→ **Work instructions**
Every line of the entries below from the one containing "Within r²SCAN+rVV10, monoclinic" to the one containing "Within r2SCAN meta-GGA, orthorhombic B4NiZr", both ends included, must be written out exactly. No other line belongs in the answer.

[Records from a dataset]
=-=-=
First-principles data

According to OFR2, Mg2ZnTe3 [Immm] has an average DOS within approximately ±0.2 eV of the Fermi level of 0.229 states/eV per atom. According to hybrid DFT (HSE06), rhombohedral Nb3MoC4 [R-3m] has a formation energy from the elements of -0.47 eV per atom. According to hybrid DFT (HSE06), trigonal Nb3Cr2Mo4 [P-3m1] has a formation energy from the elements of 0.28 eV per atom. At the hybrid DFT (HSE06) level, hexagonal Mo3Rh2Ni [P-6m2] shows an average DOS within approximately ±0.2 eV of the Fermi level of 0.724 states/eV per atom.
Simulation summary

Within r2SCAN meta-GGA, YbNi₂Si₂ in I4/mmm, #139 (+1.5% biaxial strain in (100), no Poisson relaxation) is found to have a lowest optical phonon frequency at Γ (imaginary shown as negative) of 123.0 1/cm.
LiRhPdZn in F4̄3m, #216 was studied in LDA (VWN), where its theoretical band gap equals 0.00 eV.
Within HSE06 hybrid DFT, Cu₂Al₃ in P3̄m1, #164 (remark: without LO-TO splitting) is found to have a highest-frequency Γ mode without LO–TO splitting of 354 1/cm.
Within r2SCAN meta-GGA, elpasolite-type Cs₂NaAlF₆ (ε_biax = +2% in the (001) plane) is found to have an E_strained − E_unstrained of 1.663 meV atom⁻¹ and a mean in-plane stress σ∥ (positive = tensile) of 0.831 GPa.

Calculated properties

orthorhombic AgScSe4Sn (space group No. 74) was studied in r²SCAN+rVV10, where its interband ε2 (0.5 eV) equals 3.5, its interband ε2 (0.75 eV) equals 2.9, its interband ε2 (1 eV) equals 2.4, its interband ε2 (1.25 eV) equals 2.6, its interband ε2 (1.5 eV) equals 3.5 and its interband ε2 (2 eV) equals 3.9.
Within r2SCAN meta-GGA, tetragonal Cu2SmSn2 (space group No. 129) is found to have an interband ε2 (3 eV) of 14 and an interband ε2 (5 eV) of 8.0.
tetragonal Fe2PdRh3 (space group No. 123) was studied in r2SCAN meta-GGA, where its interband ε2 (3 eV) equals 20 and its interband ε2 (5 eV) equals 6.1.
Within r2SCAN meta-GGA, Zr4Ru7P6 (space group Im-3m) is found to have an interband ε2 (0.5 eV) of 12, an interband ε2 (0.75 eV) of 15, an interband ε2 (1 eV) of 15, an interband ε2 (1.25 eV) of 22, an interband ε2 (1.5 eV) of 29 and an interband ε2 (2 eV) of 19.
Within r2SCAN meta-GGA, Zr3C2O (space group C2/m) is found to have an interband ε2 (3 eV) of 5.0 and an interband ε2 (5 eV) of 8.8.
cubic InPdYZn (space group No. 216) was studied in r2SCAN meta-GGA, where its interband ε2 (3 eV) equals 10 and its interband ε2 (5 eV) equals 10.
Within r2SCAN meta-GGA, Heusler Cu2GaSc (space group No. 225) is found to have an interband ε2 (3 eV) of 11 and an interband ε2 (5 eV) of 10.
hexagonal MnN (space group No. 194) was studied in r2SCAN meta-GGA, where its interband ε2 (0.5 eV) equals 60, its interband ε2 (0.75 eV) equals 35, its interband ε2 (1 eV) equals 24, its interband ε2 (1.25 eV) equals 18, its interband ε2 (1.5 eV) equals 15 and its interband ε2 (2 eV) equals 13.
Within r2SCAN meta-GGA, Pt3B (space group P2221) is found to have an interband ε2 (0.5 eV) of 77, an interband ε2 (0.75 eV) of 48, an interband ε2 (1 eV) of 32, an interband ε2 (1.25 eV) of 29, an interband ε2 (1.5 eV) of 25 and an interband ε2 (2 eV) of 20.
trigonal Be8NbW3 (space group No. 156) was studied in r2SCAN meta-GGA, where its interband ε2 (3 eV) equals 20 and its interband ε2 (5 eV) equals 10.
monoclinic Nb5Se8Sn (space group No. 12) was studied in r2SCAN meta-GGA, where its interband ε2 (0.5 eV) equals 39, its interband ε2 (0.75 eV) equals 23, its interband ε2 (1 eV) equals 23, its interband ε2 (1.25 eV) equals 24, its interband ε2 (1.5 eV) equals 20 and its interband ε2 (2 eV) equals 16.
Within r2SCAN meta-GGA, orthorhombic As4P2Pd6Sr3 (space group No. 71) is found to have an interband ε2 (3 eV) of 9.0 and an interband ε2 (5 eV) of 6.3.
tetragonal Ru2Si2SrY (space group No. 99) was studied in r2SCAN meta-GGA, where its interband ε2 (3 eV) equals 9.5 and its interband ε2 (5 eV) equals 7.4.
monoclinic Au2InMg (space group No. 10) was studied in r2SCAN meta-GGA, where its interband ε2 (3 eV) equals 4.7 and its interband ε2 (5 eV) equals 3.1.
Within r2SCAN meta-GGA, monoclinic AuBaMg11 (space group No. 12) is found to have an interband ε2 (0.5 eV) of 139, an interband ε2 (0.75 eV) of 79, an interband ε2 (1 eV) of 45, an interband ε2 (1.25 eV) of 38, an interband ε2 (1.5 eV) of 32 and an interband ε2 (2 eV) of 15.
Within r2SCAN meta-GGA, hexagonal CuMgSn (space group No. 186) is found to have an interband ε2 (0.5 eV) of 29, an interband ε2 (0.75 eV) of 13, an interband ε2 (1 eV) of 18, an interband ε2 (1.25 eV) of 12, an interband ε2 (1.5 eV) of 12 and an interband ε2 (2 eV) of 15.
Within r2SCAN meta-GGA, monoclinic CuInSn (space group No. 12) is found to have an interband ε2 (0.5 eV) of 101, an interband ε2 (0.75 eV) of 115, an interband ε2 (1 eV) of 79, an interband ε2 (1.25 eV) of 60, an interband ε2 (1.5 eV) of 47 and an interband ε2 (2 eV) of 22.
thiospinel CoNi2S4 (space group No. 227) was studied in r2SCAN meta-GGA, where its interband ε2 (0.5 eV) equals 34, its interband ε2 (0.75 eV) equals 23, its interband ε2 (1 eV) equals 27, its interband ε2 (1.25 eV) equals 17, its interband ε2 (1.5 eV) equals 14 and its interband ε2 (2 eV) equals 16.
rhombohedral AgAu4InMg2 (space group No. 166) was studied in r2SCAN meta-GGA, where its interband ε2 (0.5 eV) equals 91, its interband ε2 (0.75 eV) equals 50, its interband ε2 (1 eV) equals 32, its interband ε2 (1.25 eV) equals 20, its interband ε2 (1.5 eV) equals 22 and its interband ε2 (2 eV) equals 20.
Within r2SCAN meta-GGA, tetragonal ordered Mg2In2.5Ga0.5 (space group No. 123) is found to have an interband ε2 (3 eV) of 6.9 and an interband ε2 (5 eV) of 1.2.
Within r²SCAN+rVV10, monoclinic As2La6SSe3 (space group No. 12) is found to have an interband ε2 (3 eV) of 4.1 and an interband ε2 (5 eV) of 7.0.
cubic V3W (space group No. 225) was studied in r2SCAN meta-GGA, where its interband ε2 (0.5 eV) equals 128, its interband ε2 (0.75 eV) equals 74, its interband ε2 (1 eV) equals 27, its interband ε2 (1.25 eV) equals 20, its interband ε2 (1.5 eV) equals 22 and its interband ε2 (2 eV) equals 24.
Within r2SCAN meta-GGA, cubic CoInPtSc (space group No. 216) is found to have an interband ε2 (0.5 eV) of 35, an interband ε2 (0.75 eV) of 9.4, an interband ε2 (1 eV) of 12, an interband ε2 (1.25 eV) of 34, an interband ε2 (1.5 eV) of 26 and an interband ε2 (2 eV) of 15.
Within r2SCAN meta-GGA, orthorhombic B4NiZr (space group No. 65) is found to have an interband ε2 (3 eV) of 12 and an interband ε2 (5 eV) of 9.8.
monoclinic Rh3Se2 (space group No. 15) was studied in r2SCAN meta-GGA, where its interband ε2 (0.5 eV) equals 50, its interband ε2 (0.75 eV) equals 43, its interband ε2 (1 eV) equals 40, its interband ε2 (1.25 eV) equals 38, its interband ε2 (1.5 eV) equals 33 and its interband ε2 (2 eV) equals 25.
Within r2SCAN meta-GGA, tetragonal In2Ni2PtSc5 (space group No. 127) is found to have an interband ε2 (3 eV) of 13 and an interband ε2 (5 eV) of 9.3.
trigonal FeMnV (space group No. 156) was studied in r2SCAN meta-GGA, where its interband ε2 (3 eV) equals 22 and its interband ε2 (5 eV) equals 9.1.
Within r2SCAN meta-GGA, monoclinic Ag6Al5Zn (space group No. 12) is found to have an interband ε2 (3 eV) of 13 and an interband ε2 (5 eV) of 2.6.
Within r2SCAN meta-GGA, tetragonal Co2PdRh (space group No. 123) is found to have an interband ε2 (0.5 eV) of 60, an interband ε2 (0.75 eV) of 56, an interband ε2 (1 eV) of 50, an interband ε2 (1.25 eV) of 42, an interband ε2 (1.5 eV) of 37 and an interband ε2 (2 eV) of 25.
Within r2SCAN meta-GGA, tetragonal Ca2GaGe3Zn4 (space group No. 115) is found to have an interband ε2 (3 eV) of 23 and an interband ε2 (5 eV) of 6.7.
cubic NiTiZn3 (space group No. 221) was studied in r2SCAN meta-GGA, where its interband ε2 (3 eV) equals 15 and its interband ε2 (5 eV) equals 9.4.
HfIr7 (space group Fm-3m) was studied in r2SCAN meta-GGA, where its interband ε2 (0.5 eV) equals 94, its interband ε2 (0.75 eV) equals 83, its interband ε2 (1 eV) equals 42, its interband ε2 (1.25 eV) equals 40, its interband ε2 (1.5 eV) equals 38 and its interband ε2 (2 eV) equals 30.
=-=-=
→ **Response to this exercise**
Within r²SCAN+rVV10, monoclinic As2La6SSe3 (space group No. 12) is found to have an interband ε2 (3 eV) of 4.1 and an interband ε2 (5 eV) of 7.0.
cubic V3W (space group No. 225) was studied in r2SCAN meta-GGA, where its interband ε2 (0.5 eV) equals 128, its interband ε2 (0.75 eV) equals 74, its interband ε2 (1 eV) equals 27, its interband ε2 (1.25 eV) equals 20, its interband ε2 (1.5 eV) equals 22 and its interband ε2 (2 eV) equals 24.
Within r2SCAN meta-GGA, cubic CoInPtSc (space group No. 216) is found to have an interband ε2 (0.5 eV) of 35, an interband ε2 (0.75 eV) of 9.4, an interband ε2 (1 eV) of 12, an interband ε2 (1.25 eV) of 34, an interband ε2 (1.5 eV) of 26 and an interband ε2 (2 eV) of 15.
Within r2SCAN meta-GGA, orthorhombic B4NiZr (space group No. 65) is found to have an interband ε2 (3 eV) of 12 and an interband ε2 (5 eV) of 9.8.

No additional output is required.